Of the entries below, restate word for word only the section that runs from the line with "According to PBEsol on" to the line with "of 2.29 MHz.", counting both ends.
───── RECORDED DATA ─────
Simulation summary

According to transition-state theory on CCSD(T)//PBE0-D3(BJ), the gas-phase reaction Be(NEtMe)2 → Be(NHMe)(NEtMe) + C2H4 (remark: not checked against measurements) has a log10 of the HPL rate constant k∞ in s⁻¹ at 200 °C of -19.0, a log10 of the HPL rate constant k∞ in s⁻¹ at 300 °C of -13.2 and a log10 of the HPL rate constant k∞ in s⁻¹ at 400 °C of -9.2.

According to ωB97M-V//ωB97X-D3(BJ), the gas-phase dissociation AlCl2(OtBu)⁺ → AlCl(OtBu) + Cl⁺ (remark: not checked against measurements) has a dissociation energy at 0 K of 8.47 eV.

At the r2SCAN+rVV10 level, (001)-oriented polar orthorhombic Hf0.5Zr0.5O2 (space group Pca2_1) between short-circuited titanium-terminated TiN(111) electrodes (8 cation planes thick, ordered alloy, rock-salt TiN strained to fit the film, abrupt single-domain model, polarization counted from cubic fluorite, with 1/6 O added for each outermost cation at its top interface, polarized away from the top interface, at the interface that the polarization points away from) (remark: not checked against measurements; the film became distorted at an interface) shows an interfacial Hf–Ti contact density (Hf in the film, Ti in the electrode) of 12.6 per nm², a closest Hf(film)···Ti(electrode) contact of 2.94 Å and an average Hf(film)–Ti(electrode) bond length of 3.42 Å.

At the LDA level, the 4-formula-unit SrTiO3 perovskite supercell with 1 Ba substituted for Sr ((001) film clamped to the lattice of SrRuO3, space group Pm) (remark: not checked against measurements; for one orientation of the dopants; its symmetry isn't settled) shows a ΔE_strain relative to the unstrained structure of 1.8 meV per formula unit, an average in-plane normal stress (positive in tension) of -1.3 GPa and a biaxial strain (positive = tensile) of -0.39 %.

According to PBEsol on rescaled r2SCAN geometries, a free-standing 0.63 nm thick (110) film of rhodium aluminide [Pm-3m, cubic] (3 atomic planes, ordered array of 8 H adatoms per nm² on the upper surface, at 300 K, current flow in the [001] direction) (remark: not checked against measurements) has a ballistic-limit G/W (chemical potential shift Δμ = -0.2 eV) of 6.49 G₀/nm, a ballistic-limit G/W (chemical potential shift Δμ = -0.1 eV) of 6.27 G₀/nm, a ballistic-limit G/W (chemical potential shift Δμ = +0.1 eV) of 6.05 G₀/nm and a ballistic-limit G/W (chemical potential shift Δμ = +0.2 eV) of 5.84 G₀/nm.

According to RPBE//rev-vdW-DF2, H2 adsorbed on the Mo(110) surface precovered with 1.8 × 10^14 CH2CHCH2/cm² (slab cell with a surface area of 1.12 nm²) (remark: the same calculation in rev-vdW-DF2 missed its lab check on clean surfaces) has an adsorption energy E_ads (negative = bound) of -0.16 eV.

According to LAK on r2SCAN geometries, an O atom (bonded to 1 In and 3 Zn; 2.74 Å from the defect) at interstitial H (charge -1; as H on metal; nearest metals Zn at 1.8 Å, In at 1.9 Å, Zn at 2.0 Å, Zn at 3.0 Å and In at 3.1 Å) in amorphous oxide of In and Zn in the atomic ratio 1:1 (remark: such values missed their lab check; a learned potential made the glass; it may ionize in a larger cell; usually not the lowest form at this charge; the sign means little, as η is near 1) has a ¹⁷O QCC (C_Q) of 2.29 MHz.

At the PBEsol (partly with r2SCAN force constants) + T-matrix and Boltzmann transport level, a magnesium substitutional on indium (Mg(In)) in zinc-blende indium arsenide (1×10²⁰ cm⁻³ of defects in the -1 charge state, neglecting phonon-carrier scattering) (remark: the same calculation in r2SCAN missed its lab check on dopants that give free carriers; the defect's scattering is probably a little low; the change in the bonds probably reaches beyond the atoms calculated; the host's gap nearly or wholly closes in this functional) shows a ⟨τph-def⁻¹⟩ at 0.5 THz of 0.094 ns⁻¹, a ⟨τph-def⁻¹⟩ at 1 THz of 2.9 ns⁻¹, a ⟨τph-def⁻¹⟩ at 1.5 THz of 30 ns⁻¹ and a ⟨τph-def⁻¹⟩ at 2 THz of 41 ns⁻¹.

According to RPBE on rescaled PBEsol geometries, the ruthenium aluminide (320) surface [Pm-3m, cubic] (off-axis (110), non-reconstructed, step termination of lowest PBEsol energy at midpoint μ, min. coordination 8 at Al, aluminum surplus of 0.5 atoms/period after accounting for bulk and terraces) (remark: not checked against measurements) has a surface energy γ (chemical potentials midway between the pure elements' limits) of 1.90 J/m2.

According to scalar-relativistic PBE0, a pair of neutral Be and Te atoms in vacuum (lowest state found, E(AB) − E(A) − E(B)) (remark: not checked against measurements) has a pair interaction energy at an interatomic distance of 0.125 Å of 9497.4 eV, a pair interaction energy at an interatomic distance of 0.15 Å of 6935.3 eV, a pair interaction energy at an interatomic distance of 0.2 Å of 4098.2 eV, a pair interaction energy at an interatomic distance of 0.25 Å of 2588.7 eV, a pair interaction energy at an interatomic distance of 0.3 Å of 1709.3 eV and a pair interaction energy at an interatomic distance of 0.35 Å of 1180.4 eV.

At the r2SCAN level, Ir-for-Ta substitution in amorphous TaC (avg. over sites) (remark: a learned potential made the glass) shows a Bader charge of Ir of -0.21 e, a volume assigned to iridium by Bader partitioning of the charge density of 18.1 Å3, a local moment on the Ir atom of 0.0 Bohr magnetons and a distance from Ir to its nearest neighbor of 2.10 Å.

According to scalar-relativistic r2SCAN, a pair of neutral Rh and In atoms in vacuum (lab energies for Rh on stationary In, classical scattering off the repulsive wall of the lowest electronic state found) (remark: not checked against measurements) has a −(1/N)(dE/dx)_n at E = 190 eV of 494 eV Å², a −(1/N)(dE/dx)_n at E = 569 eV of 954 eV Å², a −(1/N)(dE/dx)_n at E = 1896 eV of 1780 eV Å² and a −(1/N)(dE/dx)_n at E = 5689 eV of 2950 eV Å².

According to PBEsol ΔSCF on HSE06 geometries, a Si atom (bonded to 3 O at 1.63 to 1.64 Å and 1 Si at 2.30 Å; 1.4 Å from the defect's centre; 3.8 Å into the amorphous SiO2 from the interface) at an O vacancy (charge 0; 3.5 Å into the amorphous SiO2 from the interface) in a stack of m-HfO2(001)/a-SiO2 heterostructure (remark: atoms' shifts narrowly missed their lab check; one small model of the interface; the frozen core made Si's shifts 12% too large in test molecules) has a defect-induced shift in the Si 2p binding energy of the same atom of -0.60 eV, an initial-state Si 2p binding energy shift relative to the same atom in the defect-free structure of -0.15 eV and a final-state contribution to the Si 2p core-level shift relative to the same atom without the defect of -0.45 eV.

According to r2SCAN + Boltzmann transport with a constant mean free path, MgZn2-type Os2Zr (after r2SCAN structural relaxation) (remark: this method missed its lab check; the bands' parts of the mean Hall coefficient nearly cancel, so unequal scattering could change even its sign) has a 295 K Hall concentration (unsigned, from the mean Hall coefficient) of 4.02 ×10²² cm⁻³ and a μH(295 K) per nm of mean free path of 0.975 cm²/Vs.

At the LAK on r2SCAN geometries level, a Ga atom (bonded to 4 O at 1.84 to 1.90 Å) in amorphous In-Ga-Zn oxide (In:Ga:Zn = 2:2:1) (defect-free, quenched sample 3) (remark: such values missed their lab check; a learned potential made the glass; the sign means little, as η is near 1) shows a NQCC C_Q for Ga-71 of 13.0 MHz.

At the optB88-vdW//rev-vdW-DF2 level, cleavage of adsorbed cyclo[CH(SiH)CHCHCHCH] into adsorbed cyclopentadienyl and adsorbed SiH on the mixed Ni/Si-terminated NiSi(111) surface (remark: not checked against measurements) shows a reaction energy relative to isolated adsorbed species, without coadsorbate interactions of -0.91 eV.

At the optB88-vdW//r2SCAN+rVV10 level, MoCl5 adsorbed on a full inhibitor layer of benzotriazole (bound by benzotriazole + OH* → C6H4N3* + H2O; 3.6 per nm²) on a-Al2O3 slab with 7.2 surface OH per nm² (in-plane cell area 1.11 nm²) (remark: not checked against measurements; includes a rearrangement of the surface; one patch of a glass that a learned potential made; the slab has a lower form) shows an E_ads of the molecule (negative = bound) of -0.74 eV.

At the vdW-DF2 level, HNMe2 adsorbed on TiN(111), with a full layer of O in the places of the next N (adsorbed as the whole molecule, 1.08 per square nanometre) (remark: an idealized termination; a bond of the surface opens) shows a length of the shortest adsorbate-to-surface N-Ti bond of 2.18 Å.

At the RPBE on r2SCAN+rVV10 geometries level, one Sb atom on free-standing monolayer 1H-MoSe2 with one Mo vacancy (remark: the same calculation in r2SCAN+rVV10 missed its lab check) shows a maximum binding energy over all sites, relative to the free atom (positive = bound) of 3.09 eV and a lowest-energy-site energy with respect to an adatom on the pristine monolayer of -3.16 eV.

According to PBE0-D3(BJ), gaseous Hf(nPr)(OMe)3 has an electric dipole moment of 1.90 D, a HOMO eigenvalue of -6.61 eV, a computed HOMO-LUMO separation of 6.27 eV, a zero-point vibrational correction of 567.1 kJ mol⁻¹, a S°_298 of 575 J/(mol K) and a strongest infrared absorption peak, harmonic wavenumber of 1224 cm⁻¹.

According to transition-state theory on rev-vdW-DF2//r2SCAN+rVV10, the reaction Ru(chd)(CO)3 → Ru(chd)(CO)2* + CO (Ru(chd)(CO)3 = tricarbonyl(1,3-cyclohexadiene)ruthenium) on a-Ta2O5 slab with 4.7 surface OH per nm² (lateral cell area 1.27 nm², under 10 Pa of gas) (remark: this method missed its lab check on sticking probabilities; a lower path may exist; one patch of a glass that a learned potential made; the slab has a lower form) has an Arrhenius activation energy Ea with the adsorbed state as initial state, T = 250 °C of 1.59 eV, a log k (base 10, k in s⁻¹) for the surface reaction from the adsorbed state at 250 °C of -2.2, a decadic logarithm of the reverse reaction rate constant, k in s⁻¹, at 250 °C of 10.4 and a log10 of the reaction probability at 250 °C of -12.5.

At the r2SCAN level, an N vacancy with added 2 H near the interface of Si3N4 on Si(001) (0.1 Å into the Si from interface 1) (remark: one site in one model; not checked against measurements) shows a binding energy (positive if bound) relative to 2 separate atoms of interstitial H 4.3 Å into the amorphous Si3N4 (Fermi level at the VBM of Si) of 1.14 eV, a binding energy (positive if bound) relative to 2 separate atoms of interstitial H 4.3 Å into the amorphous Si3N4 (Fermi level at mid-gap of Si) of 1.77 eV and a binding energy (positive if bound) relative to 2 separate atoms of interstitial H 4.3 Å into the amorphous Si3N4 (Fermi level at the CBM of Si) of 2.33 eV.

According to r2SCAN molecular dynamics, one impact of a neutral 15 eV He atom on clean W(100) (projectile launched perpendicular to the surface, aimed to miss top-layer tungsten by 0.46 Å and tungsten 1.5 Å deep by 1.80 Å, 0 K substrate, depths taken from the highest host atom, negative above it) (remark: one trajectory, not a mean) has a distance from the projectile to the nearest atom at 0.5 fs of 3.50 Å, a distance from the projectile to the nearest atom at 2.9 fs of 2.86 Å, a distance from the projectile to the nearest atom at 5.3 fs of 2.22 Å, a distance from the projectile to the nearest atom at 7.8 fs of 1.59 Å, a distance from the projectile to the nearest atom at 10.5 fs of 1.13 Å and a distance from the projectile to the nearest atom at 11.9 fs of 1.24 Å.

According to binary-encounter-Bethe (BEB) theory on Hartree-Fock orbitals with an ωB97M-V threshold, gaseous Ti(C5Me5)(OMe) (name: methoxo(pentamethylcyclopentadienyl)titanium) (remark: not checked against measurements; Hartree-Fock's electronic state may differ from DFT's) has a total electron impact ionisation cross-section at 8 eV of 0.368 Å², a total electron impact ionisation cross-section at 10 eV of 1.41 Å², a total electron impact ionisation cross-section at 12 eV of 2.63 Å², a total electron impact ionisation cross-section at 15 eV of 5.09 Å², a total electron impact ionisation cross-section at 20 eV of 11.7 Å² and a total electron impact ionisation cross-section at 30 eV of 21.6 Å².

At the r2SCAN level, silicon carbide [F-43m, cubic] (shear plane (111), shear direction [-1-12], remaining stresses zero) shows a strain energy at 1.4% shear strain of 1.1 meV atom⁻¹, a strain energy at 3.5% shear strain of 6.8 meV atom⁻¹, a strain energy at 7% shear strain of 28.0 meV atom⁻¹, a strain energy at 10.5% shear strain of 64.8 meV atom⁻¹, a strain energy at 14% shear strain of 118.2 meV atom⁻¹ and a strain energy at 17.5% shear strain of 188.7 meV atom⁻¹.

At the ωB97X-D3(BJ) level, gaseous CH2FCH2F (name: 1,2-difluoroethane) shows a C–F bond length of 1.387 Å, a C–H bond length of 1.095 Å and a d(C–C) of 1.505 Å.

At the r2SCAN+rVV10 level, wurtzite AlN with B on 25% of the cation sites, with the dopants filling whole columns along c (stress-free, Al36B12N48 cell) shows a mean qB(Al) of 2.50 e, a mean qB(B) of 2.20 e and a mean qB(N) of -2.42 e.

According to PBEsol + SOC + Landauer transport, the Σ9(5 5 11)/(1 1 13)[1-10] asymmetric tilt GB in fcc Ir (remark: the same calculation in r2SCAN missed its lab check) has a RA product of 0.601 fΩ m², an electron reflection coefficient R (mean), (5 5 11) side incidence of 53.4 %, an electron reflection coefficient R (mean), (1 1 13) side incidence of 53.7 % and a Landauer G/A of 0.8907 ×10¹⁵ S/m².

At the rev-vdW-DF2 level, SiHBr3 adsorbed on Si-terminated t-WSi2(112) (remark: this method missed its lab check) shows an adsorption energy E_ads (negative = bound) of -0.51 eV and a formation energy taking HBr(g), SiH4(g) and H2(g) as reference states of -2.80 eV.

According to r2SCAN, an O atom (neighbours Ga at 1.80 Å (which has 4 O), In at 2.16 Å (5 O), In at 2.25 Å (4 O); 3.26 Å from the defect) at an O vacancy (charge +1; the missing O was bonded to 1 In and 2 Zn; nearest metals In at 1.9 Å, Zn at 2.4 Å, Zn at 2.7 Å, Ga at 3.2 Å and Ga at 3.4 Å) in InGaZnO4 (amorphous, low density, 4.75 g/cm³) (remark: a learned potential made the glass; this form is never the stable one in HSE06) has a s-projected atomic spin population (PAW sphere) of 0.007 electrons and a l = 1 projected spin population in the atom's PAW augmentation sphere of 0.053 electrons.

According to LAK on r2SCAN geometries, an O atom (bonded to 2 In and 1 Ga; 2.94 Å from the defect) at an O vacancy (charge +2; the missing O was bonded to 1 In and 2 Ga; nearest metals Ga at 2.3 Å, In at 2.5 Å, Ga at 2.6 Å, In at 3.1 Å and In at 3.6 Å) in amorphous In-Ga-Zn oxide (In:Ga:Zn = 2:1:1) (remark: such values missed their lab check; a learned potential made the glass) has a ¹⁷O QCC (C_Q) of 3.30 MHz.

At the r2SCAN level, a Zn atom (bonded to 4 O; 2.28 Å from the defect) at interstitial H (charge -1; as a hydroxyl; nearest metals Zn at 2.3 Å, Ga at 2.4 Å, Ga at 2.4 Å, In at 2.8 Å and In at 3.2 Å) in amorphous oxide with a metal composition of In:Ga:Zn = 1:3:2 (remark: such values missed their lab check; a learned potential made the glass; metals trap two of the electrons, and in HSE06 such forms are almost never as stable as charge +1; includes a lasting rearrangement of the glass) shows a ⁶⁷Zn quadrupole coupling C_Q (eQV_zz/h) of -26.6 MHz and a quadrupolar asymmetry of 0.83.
─────
### TASK SOLUTION
According to PBEsol on rescaled r2SCAN geometries, a free-standing 0.63 nm thick (110) film of rhodium aluminide [Pm-3m, cubic] (3 atomic planes, ordered array of 8 H adatoms per nm² on the upper surface, at 300 K, current flow in the [001] direction) (remark: not checked against measurements) has a ballistic-limit G/W (chemical potential shift Δμ = -0.2 eV) of 6.49 G₀/nm, a ballistic-limit G/W (chemical potential shift Δμ = -0.1 eV) of 6.27 G₀/nm, a ballistic-limit G/W (chemical potential shift Δμ = +0.1 eV) of 6.05 G₀/nm and a ballistic-limit G/W (chemical potential shift Δμ = +0.2 eV) of 5.84 G₀/nm.

According to RPBE//rev-vdW-DF2, H2 adsorbed on the Mo(110) surface precovered with 1.8 × 10^14 CH2CHCH2/cm² (slab cell with a surface area of 1.12 nm²) (remark: the same calculation in rev-vdW-DF2 missed its lab check on clean surfaces) has an adsorption energy E_ads (negative = bound) of -0.16 eV.

According to LAK on r2SCAN geometries, an O atom (bonded to 1 In and 3 Zn; 2.74 Å from the defect) at interstitial H (charge -1; as H on metal; nearest metals Zn at 1.8 Å, In at 1.9 Å, Zn at 2.0 Å, Zn at 3.0 Å and In at 3.1 Å) in amorphous oxide of In and Zn in the atomic ratio 1:1 (remark: such values missed their lab check; a learned potential made the glass; it may ionize in a larger cell; usually not the lowest form at this charge; the sign means little, as η is near 1) has a ¹⁷O QCC (C_Q) of 2.29 MHz.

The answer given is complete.